Whenever a line in this data holds the word "average", report that line in full.

*DATA TO USE:*
□ □ □ □ □

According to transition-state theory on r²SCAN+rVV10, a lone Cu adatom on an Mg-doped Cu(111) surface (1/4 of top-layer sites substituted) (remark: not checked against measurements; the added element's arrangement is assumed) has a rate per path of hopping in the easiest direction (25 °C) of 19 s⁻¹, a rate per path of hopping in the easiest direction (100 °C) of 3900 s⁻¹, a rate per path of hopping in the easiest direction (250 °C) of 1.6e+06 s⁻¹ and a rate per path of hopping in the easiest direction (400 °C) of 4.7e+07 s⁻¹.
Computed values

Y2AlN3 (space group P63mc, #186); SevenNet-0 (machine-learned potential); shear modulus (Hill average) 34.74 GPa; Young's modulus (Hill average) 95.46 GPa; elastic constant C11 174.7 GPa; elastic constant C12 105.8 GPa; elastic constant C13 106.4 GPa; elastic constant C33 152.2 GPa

□ □ □ □ □

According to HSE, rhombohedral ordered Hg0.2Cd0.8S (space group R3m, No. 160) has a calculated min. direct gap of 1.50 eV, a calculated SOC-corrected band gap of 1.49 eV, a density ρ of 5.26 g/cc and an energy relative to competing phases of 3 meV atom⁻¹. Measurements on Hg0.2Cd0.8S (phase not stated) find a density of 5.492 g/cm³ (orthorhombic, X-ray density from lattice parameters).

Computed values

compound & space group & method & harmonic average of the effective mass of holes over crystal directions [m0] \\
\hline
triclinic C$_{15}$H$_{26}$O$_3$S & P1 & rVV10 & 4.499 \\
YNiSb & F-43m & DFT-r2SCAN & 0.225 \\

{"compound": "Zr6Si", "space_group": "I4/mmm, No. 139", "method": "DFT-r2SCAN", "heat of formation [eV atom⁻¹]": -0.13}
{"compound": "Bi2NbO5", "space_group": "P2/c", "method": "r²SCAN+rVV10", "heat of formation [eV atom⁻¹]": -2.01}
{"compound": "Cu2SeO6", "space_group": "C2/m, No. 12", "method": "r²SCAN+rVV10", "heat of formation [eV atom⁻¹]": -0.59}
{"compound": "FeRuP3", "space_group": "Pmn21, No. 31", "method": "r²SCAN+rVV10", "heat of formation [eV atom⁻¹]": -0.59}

□ □ □ □ □

*RESPONSE AREA:*
Y2AlN3 (space group P63mc, #186); SevenNet-0 (machine-learned potential); shear modulus (Hill average) 34.74 GPa; Young's modulus (Hill average) 95.46 GPa; elastic constant C11 174.7 GPa; elastic constant C12 105.8 GPa; elastic constant C13 106.4 GPa; elastic constant C33 152.2 GPa
compound & space group & method & harmonic average of the effective mass of holes over crystal directions [m0] \\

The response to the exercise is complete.